Exercise description ▸
From the entries that follow, copy exactly the lines beginning at the line holding "Co 8.151 7.232 5.948" and continuing through the line holding "Co 1.58 3.75 7.186".

Exercise materials ▸
________________

Relaxed structures from a DFT study of these cases:
- Pt on Si's site in CoSi (P213)
- Pt on Co's site in CoSi (P213)

They can include metastable forms and reference structures, such as a clean host or a free molecule. Learned potentials proposed many of the starting structures, and made any amorphous part.

A periodic cell (Co107PtSi108), relaxed in r2SCAN:
216
Lattice="13.1487 0 0 0 13.1487 0 0 0 13.1487" pbc="T T T"
Pt 0.641 0.641 0.641
Co 5.039 0.637 0.635
Co 9.391 0.642 0.636
Co 0.635 5.039 0.637
Co 5.027 5.027 0.64
Co 9.403 5.024 0.638
Co 0.636 9.391 0.642
Co 5.025 9.404 0.638
Co 9.4 9.4 0.638
Si 5.898 2.884 0.684
Si 10.268 2.887 0.679
Si 1.561 2.975 0.687
Si 1.508 7.259 0.687
Si 5.893 7.261 0.685
Si 10.27 7.259 0.685
Si 1.54 11.538 0.725
Si 5.894 11.639 0.685
Si 10.263 11.639 0.682
Si 7.259 0.687 1.508
Si 11.538 0.725 1.54
Si 2.888 5.086 1.517
Si 7.262 5.071 1.506
Si 11.638 5.073 1.507
Si 2.891 9.433 1.512
Si 7.259 9.45 1.507
Si 11.635 9.442 1.507
Si 2.975 0.687 1.561
Co 3.759 2.848 1.557
Co 8.127 2.833 1.552
Co 12.51 2.855 1.567
Co 3.75 7.216 1.553
Co 8.127 7.213 1.553
Co 12.507 7.213 1.555
Co 3.751 11.591 1.557
Co 8.124 11.594 1.553
Co 12.49 11.573 1.552
Co 5.939 3.748 2.833
Co 10.314 3.746 2.832
Co 1.557 3.759 2.848
Co 1.552 8.127 2.833
Co 5.937 8.127 2.831
Co 10.315 8.124 2.832
Co 5.937 12.51 2.832
Co 10.309 12.5 2.84
Si 5.086 1.517 2.888
Si 9.433 1.512 2.891
Si 0.684 5.898 2.884
Si 5.073 5.893 2.88
Si 9.449 5.89 2.878
Si 0.679 10.268 2.887
Si 5.072 10.269 2.88
Si 9.447 10.266 2.877
Co 1.567 12.51 2.855
Si 0.687 1.561 2.975
Co 7.216 1.553 3.75
Si 3.705 3.705 3.705
Si 8.08 3.702 3.7
Si 12.454 3.714 3.708
Co 2.833 5.939 3.748
Co 7.214 5.936 3.746
Co 11.593 5.938 3.746
Si 3.7 8.08 3.702
Si 8.08 8.08 3.698
Si 12.461 8.081 3.7
Co 2.832 10.314 3.746
Co 7.212 10.317 3.746
Co 11.591 10.314 3.748
Si 3.708 12.454 3.714
Si 8.078 12.46 3.701
Si 12.462 12.458 3.699
Co 2.848 1.557 3.759
Co 11.591 1.557 3.751
Co 0.637 0.635 5.039
Co 5.027 0.64 5.027
Co 9.404 0.638 5.025
Co 0.64 5.027 5.027
Co 5.025 5.025 5.025
Co 9.404 5.023 5.023
Co 0.638 9.403 5.024
Co 5.023 9.404 5.023
Co 9.403 9.402 5.022
Si 1.517 2.888 5.086
Si 5.893 2.88 5.073
Si 10.269 2.88 5.072
Si 1.506 7.262 5.071
Si 5.891 7.261 5.07
Si 10.27 7.26 5.07
Si 1.507 11.638 5.073
Si 5.892 11.641 5.072
Si 10.27 11.639 5.072
Si 2.884 0.684 5.898
Si 7.261 0.685 5.893
Si 11.639 0.685 5.894
Co 3.748 2.833 5.939
Co 8.127 2.831 5.937
Co 12.51 2.832 5.937
Si 2.88 5.073 5.893
Si 7.261 5.07 5.891
Si 11.641 5.072 5.892
Co 3.746 7.214 5.936
Co 8.127 7.213 5.936
Co 12.509 7.213 5.936
Si 2.878 9.449 5.89
Si 7.259 9.45 5.889
Si 11.641 9.449 5.889
Co 3.746 11.593 5.938
Co 8.126 11.594 5.936
Co 12.508 11.594 5.936
Co 1.553 3.75 7.216
Co 5.936 3.746 7.214
Co 10.317 3.746 7.212
Co 1.553 8.127 7.213
Co 5.936 8.127 7.213
Co 10.317 8.126 7.212
Co 1.555 12.507 7.213
Co 5.936 12.509 7.213
Co 10.314 12.508 7.211
Si 0.687 1.508 7.259
Si 5.071 1.506 7.262
Si 9.45 1.507 7.259
Si 0.685 5.893 7.261
Si 5.07 5.891 7.261
Si 9.45 5.889 7.259
Si 0.685 10.27 7.259
Si 5.07 10.27 7.26
Si 9.448 10.268 7.257
Co 2.833 1.552 8.127
Co 7.213 1.553 8.127
Co 11.594 1.553 8.124
Si 3.702 3.7 8.08
Si 8.08 3.698 8.08
Si 12.46 3.701 8.078
Co 2.831 5.937 8.127
Co 7.213 5.936 8.127
Co 11.594 5.936 8.126
Si 3.698 8.08 8.08
Si 8.079 8.079 8.079
Si 12.462 8.079 8.078
Co 2.832 10.315 8.124
Co 7.212 10.317 8.126
Co 11.593 10.314 8.122
Si 3.7 12.461 8.081
Si 8.078 12.462 8.079
Si 12.459 12.461 8.073
Co 0.642 0.636 9.391
Co 5.024 0.638 9.403
Co 9.4 0.638 9.4
Si 1.512 2.891 9.433
Si 5.89 2.878 9.449
Si 10.266 2.877 9.447
Co 0.638 5.025 9.404
Co 5.023 5.023 9.404
Co 9.402 5.022 9.403
Si 1.507 7.259 9.45
Si 5.889 7.259 9.45
Si 10.268 7.257 9.448
Co 0.638 9.4 9.4
Co 5.022 9.403 9.402
Co 9.401 9.401 9.401
Si 1.507 11.635 9.442
Si 5.889 11.641 9.449
Si 10.262 11.638 9.439
Si 2.887 0.679 10.268
Si 7.259 0.685 10.27
Si 11.639 0.682 10.263
Co 3.746 2.832 10.314
Co 8.124 2.832 10.315
Co 12.5 2.84 10.309
Si 2.88 5.072 10.269
Si 7.26 5.07 10.27
Si 11.639 5.072 10.27
Co 3.746 7.212 10.317
Co 8.126 7.212 10.317
Co 12.508 7.211 10.314
Si 2.877 9.447 10.266
Si 7.257 9.448 10.268
Si 11.638 9.439 10.262
Co 3.748 11.591 10.314
Co 8.122 11.593 10.314
Co 12.504 11.58 10.294
Si 0.725 1.54 11.538
Si 5.073 1.507 11.638
Si 9.442 1.507 11.635
Co 5.938 3.746 11.593
Co 10.314 3.748 11.591
Co 1.557 3.751 11.591
Si 0.685 5.894 11.639
Si 5.072 5.892 11.641
Si 9.449 5.889 11.641
Co 1.553 8.124 11.594
Co 5.936 8.126 11.594
Co 10.314 8.122 11.593
Si 0.682 10.263 11.639
Si 5.072 10.27 11.639
Si 9.439 10.262 11.638
Co 1.552 12.49 11.573
Co 5.936 12.508 11.594
Co 10.294 12.504 11.58
Si 12.4 12.4 12.4
Co 2.855 1.567 12.51
Co 7.213 1.555 12.507
Co 11.573 1.552 12.49
Si 3.714 3.708 12.454
Si 8.081 3.7 12.461
Si 12.458 3.699 12.462
Co 2.832 5.937 12.51
Co 7.213 5.936 12.509
Co 11.594 5.936 12.508
Si 3.701 8.078 12.46
Si 8.079 8.078 12.462
Si 12.461 8.073 12.459
Co 2.84 10.309 12.5
Co 7.211 10.314 12.508
Co 11.58 10.294 12.504
Si 3.699 12.462 12.458
Si 8.073 12.459 12.461

A periodic cell (Co108PtSi107, net moment 3 μB), relaxed in r2SCAN:
216
Lattice="13.1487 0 0 0 13.1487 0 0 0 13.1487" pbc="T T T"
Co 0.616 0.616 0.616
Co 5.016 0.625 0.617
Co 9.39 0.639 0.633
Co 0.617 5.016 0.625
Co 5.024 5.015 0.638
Co 9.405 5.022 0.632
Co 0.633 9.39 0.639
Co 5.018 9.392 0.642
Co 9.402 9.407 0.639
Si 1.481 2.861 0.65
Si 5.888 2.864 0.668
Si 10.269 2.878 0.675
Si 1.504 7.239 0.688
Si 5.888 7.251 0.698
Si 10.274 7.263 0.683
Si 1.495 11.627 0.674
Si 5.886 11.643 0.692
Si 10.264 11.641 0.683
Co 3.712 2.763 1.377
Si 2.861 0.65 1.481
Si 7.239 0.688 1.504
Si 11.627 0.674 1.495
Co 12.479 2.812 1.52
Si 7.282 5.105 1.492
Si 11.636 5.068 1.5
Si 2.88 9.449 1.505
Si 7.258 9.455 1.51
Si 11.639 9.451 1.506
Co 3.743 11.58 1.547
Co 12.501 11.589 1.547
Co 8.139 2.807 1.557
Si 2.889 5 1.572
Co 3.75 7.186 1.58
Co 8.135 7.228 1.554
Co 12.503 7.216 1.552
Co 8.12 11.6 1.557
Co 1.377 3.712 2.763
Co 6.082 3.757 2.761
Co 10.316 3.75 2.828
Co 1.557 8.139 2.807
Co 5.939 8.132 2.829
Co 10.318 8.136 2.828
Co 1.52 12.479 2.812
Co 5.922 12.535 2.835
Co 10.307 12.511 2.827
Si 0.65 1.481 2.861
Si 9.449 1.505 2.88
Si 5 1.572 2.889
Si 5.048 5.825 2.928
Si 0.668 5.888 2.864
Si 9.454 5.896 2.88
Si 0.675 10.269 2.878
Si 5.073 10.276 2.878
Si 9.445 10.276 2.878
Co 2.763 1.377 3.712
Co 11.58 1.547 3.743
Co 7.186 1.58 3.75
Pt 3.701 3.701 3.701
Si 8.112 3.703 3.716
Si 12.441 3.693 3.696
Co 11.59 5.944 3.745
Co 7.237 5.957 3.745
Si 3.716 8.112 3.703
Si 8.081 8.091 3.701
Si 12.458 8.083 3.698
Co 7.211 10.327 3.747
Co 11.587 10.319 3.746
Si 3.696 12.441 3.693
Si 8.066 12.474 3.697
Si 12.448 12.457 3.694
Co 2.761 6.082 3.757
Co 2.828 10.316 3.75
Co 0.625 0.617 5.016
Co 5.015 0.638 5.024
Co 9.392 0.642 5.018
Si 1.572 2.889 5
Si 5.825 2.928 5.048
Co 0.638 5.024 5.015
Co 9.417 5.03 5.034
Co 0.632 9.405 5.022
Co 5.034 9.417 5.03
Co 9.405 9.412 5.023
Si 10.276 2.878 5.073
Co 5.147 5.147 5.147
Si 1.492 7.282 5.105
Si 5.913 7.285 5.089
Si 10.277 7.27 5.071
Si 1.5 11.636 5.068
Si 10.266 11.648 5.068
Si 5.888 11.651 5.07
Si 2.928 5.048 5.825
Si 2.864 0.668 5.888
Si 7.251 0.698 5.888
Si 11.643 0.692 5.886
Co 8.132 2.829 5.939
Co 12.535 2.835 5.922
Si 7.285 5.089 5.913
Si 11.651 5.07 5.888
Co 8.151 7.232 5.948
Co 12.506 7.218 5.942
Si 2.88 9.454 5.896
Si 7.267 9.462 5.895
Si 11.64 9.456 5.891
Co 3.745 11.59 5.944
Co 8.128 11.604 5.939
Co 12.505 11.594 5.938
Co 3.745 7.237 5.957
Co 3.757 2.761 6.082
Si 0.688 1.504 7.239
Co 1.58 3.75 7.186
Co 5.957 3.745 7.237
Co 10.327 3.747 7.211
Co 1.554 8.135 7.228
Co 10.326 8.136 7.219
Co 5.948 8.151 7.232
Co 1.552 12.503 7.216
Co 5.942 12.506 7.218
Co 10.32 12.516 7.21
Si 5.105 1.492 7.282
Si 9.455 1.51 7.258
Si 0.698 5.888 7.251
Si 5.089 5.913 7.285
Si 9.462 5.895 7.267
Si 0.683 10.274 7.263
Si 5.071 10.277 7.27
Si 9.453 10.278 7.262
Co 2.807 1.557 8.139
Co 7.228 1.554 8.135
Co 11.6 1.557 8.12
Si 3.703 3.716 8.112
Si 8.091 3.701 8.081
Si 12.474 3.697 8.066
Co 2.829 5.939 8.132
Co 11.604 5.939 8.128
Si 3.701 8.081 8.091
Si 8.089 8.089 8.089
Si 12.466 8.081 8.086
Co 2.828 10.318 8.136
Co 7.219 10.326 8.136
Co 11.596 10.321 8.13
Si 3.698 12.458 8.083
Si 8.086 12.466 8.081
Si 12.46 12.464 8.076
Co 7.232 5.948 8.151
Co 0.639 0.633 9.39
Co 5.022 0.632 9.405
Co 9.407 0.639 9.402
Si 1.505 2.88 9.449
Si 10.276 2.878 9.445
Co 0.642 5.018 9.392
Co 5.03 5.034 9.417
Co 9.412 5.023 9.405
Co 0.639 9.402 9.407
Co 5.023 9.405 9.412
Co 9.408 9.408 9.408
Si 5.896 2.88 9.454
Si 1.51 7.258 9.455
Si 5.895 7.267 9.462
Si 10.278 7.262 9.453
Si 1.506 11.639 9.451
Si 5.891 11.64 9.456
Si 10.272 11.644 9.451
Si 2.878 0.675 10.269
Si 7.263 0.683 10.274
Si 11.641 0.683 10.264
Co 3.75 2.828 10.316
Co 8.136 2.828 10.318
Co 12.511 2.827 10.307
Si 2.878 5.073 10.276
Si 7.27 5.071 10.277
Si 11.648 5.068 10.266
Co 3.747 7.211 10.327
Co 8.136 7.219 10.326
Co 12.516 7.21 10.32
Si 2.878 9.445 10.276
Si 7.262 9.453 10.278
Si 11.644 9.451 10.272
Co 3.746 11.587 10.319
Co 8.13 11.596 10.321
Co 12.51 11.594 10.314
Si 0.674 1.495 11.627
Si 5.068 1.5 11.636
Si 9.451 1.506 11.639
Co 1.547 3.743 11.58
Co 5.944 3.745 11.59
Co 10.319 3.746 11.587
Si 0.692 5.886 11.643
Si 9.456 5.891 11.64
Co 1.557 8.12 11.6
Co 5.939 8.128 11.604
Co 10.321 8.13 11.596
Si 0.683 10.264 11.641
Si 5.068 10.266 11.648
Si 9.451 10.272 11.644
Co 1.547 12.501 11.589
Co 5.938 12.505 11.594
Co 10.314 12.51 11.594
Si 5.07 5.888 11.651
Si 3.693 3.696 12.441
Si 12.457 3.694 12.448
Co 2.812 1.52 12.479
Co 11.589 1.547 12.501
Co 7.216 1.552 12.503
Si 8.083 3.698 12.458
Co 2.835 5.922 12.535
Co 7.218 5.942 12.506
Co 11.594 5.938 12.505
Si 3.697 8.066 12.474
Si 8.081 8.086 12.466
Si 12.464 8.076 12.46
Co 2.827 10.307 12.511
Co 7.21 10.32 12.516
Co 11.594 10.314 12.51
Si 3.694 12.448 12.457
Si 8.076 12.46 12.464
Si 12.453 12.453 12.453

________________

Reply ▸
Co 8.151 7.232 5.948
Co 12.506 7.218 5.942
Si 2.88 9.454 5.896
Si 7.267 9.462 5.895
Si 11.64 9.456 5.891
Co 3.745 11.59 5.944
Co 8.128 11.604 5.939
Co 12.505 11.594 5.938
Co 3.745 7.237 5.957
Co 3.757 2.761 6.082
Si 0.688 1.504 7.239
Co 1.58 3.75 7.186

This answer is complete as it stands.